What you will do =
Could you print every entry below exactly as given?

::::

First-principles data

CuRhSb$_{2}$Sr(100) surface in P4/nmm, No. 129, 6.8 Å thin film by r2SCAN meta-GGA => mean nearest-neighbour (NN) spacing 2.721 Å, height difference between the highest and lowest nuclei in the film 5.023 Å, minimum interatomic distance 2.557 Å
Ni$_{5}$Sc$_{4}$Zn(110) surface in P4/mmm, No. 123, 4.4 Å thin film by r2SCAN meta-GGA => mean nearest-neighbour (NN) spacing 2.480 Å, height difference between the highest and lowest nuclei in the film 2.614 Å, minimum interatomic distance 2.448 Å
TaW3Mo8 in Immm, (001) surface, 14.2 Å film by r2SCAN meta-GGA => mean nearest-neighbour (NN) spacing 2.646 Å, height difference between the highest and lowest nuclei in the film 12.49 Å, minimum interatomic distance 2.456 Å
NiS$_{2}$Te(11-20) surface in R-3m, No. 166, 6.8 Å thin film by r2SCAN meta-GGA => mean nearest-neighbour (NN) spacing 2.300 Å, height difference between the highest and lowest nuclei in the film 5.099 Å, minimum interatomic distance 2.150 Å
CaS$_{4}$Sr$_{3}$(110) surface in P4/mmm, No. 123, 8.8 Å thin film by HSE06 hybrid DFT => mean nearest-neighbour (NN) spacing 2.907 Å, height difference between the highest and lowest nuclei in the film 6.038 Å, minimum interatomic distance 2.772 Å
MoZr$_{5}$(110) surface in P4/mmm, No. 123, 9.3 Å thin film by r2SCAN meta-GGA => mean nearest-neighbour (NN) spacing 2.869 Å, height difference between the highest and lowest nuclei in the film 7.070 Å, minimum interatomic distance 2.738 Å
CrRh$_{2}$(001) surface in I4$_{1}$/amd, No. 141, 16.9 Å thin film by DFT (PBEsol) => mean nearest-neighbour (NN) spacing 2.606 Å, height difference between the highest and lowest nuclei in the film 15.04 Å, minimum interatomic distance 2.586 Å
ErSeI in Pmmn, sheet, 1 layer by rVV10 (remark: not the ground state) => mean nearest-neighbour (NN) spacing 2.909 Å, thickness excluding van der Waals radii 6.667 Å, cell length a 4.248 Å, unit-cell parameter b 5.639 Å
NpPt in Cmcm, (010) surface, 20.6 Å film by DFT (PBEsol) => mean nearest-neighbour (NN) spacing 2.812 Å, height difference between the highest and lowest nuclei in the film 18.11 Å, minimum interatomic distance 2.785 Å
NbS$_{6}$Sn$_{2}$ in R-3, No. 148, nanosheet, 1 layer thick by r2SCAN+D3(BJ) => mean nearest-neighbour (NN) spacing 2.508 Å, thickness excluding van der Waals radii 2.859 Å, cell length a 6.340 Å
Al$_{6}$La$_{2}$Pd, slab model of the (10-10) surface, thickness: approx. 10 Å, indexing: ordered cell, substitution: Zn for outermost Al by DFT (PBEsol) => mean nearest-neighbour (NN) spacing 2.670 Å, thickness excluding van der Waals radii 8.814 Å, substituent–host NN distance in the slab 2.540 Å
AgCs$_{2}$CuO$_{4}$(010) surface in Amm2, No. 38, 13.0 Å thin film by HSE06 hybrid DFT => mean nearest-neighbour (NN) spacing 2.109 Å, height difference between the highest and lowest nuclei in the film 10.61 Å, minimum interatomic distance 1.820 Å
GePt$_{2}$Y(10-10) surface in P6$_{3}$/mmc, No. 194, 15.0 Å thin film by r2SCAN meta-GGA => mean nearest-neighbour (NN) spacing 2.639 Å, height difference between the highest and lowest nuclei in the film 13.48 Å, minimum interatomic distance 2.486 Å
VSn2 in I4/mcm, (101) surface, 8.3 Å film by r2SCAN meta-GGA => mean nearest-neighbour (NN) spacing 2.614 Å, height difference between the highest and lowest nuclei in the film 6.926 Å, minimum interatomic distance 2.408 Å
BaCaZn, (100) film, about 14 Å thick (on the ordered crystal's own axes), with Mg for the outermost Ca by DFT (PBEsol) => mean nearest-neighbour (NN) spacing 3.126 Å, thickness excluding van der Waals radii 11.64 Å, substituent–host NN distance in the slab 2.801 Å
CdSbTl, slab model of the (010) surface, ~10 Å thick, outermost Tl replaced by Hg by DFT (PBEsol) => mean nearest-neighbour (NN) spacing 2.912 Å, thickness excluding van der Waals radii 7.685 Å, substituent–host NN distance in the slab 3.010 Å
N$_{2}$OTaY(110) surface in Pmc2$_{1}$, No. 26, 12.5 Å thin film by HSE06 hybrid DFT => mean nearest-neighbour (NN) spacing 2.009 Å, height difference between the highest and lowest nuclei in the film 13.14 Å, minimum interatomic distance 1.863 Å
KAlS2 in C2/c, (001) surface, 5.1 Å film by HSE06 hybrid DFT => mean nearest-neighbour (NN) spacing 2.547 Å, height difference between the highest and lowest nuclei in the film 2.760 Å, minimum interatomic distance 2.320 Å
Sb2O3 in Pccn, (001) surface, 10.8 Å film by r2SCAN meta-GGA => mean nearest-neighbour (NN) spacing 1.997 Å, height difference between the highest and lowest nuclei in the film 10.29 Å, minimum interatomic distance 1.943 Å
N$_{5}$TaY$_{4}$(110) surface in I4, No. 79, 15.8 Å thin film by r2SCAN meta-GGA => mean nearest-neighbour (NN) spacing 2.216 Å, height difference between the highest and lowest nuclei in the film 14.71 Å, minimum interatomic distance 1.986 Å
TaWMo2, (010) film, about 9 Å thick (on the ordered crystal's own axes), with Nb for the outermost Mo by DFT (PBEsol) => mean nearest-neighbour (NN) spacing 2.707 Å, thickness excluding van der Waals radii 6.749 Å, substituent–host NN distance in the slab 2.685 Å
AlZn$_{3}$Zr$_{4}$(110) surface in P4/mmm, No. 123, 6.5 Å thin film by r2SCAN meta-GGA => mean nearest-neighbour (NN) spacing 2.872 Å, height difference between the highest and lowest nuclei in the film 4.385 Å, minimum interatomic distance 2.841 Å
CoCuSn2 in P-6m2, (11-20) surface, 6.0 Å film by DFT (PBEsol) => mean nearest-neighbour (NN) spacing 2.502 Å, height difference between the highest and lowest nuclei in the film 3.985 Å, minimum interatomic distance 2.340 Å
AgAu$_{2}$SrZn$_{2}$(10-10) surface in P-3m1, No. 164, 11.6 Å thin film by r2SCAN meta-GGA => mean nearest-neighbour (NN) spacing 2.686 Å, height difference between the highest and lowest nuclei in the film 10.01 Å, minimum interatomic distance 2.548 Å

::::

Result of this exercise =
First-principles data

CuRhSb$_{2}$Sr(100) surface in P4/nmm, No. 129, 6.8 Å thin film by r2SCAN meta-GGA => mean nearest-neighbour (NN) spacing 2.721 Å, height difference between the highest and lowest nuclei in the film 5.023 Å, minimum interatomic distance 2.557 Å
Ni$_{5}$Sc$_{4}$Zn(110) surface in P4/mmm, No. 123, 4.4 Å thin film by r2SCAN meta-GGA => mean nearest-neighbour (NN) spacing 2.480 Å, height difference between the highest and lowest nuclei in the film 2.614 Å, minimum interatomic distance 2.448 Å
TaW3Mo8 in Immm, (001) surface, 14.2 Å film by r2SCAN meta-GGA => mean nearest-neighbour (NN) spacing 2.646 Å, height difference between the highest and lowest nuclei in the film 12.49 Å, minimum interatomic distance 2.456 Å
NiS$_{2}$Te(11-20) surface in R-3m, No. 166, 6.8 Å thin film by r2SCAN meta-GGA => mean nearest-neighbour (NN) spacing 2.300 Å, height difference between the highest and lowest nuclei in the film 5.099 Å, minimum interatomic distance 2.150 Å
CaS$_{4}$Sr$_{3}$(110) surface in P4/mmm, No. 123, 8.8 Å thin film by HSE06 hybrid DFT => mean nearest-neighbour (NN) spacing 2.907 Å, height difference between the highest and lowest nuclei in the film 6.038 Å, minimum interatomic distance 2.772 Å
MoZr$_{5}$(110) surface in P4/mmm, No. 123, 9.3 Å thin film by r2SCAN meta-GGA => mean nearest-neighbour (NN) spacing 2.869 Å, height difference between the highest and lowest nuclei in the film 7.070 Å, minimum interatomic distance 2.738 Å
CrRh$_{2}$(001) surface in I4$_{1}$/amd, No. 141, 16.9 Å thin film by DFT (PBEsol) => mean nearest-neighbour (NN) spacing 2.606 Å, height difference between the highest and lowest nuclei in the film 15.04 Å, minimum interatomic distance 2.586 Å
ErSeI in Pmmn, sheet, 1 layer by rVV10 (remark: not the ground state) => mean nearest-neighbour (NN) spacing 2.909 Å, thickness excluding van der Waals radii 6.667 Å, cell length a 4.248 Å, unit-cell parameter b 5.639 Å
NpPt in Cmcm, (010) surface, 20.6 Å film by DFT (PBEsol) => mean nearest-neighbour (NN) spacing 2.812 Å, height difference between the highest and lowest nuclei in the film 18.11 Å, minimum interatomic distance 2.785 Å
NbS$_{6}$Sn$_{2}$ in R-3, No. 148, nanosheet, 1 layer thick by r2SCAN+D3(BJ) => mean nearest-neighbour (NN) spacing 2.508 Å, thickness excluding van der Waals radii 2.859 Å, cell length a 6.340 Å
Al$_{6}$La$_{2}$Pd, slab model of the (10-10) surface, thickness: approx. 10 Å, indexing: ordered cell, substitution: Zn for outermost Al by DFT (PBEsol) => mean nearest-neighbour (NN) spacing 2.670 Å, thickness excluding van der Waals radii 8.814 Å, substituent–host NN distance in the slab 2.540 Å
AgCs$_{2}$CuO$_{4}$(010) surface in Amm2, No. 38, 13.0 Å thin film by HSE06 hybrid DFT => mean nearest-neighbour (NN) spacing 2.109 Å, height difference between the highest and lowest nuclei in the film 10.61 Å, minimum interatomic distance 1.820 Å
GePt$_{2}$Y(10-10) surface in P6$_{3}$/mmc, No. 194, 15.0 Å thin film by r2SCAN meta-GGA => mean nearest-neighbour (NN) spacing 2.639 Å, height difference between the highest and lowest nuclei in the film 13.48 Å, minimum interatomic distance 2.486 Å
VSn2 in I4/mcm, (101) surface, 8.3 Å film by r2SCAN meta-GGA => mean nearest-neighbour (NN) spacing 2.614 Å, height difference between the highest and lowest nuclei in the film 6.926 Å, minimum interatomic distance 2.408 Å
BaCaZn, (100) film, about 14 Å thick (on the ordered crystal's own axes), with Mg for the outermost Ca by DFT (PBEsol) => mean nearest-neighbour (NN) spacing 3.126 Å, thickness excluding van der Waals radii 11.64 Å, substituent–host NN distance in the slab 2.801 Å
CdSbTl, slab model of the (010) surface, ~10 Å thick, outermost Tl replaced by Hg by DFT (PBEsol) => mean nearest-neighbour (NN) spacing 2.912 Å, thickness excluding van der Waals radii 7.685 Å, substituent–host NN distance in the slab 3.010 Å
N$_{2}$OTaY(110) surface in Pmc2$_{1}$, No. 26, 12.5 Å thin film by HSE06 hybrid DFT => mean nearest-neighbour (NN) spacing 2.009 Å, height difference between the highest and lowest nuclei in the film 13.14 Å, minimum interatomic distance 1.863 Å
KAlS2 in C2/c, (001) surface, 5.1 Å film by HSE06 hybrid DFT => mean nearest-neighbour (NN) spacing 2.547 Å, height difference between the highest and lowest nuclei in the film 2.760 Å, minimum interatomic distance 2.320 Å
Sb2O3 in Pccn, (001) surface, 10.8 Å film by r2SCAN meta-GGA => mean nearest-neighbour (NN) spacing 1.997 Å, height difference between the highest and lowest nuclei in the film 10.29 Å, minimum interatomic distance 1.943 Å
N$_{5}$TaY$_{4}$(110) surface in I4, No. 79, 15.8 Å thin film by r2SCAN meta-GGA => mean nearest-neighbour (NN) spacing 2.216 Å, height difference between the highest and lowest nuclei in the film 14.71 Å, minimum interatomic distance 1.986 Å
TaWMo2, (010) film, about 9 Å thick (on the ordered crystal's own axes), with Nb for the outermost Mo by DFT (PBEsol) => mean nearest-neighbour (NN) spacing 2.707 Å, thickness excluding van der Waals radii 6.749 Å, substituent–host NN distance in the slab 2.685 Å
AlZn$_{3}$Zr$_{4}$(110) surface in P4/mmm, No. 123, 6.5 Å thin film by r2SCAN meta-GGA => mean nearest-neighbour (NN) spacing 2.872 Å, height difference between the highest and lowest nuclei in the film 4.385 Å, minimum interatomic distance 2.841 Å
CoCuSn2 in P-6m2, (11-20) surface, 6.0 Å film by DFT (PBEsol) => mean nearest-neighbour (NN) spacing 2.502 Å, height difference between the highest and lowest nuclei in the film 3.985 Å, minimum interatomic distance 2.340 Å
AgAu$_{2}$SrZn$_{2}$(10-10) surface in P-3m1, No. 164, 11.6 Å thin film by r2SCAN meta-GGA => mean nearest-neighbour (NN) spacing 2.686 Å, height difference between the highest and lowest nuclei in the film 10.01 Å, minimum interatomic distance 2.548 Å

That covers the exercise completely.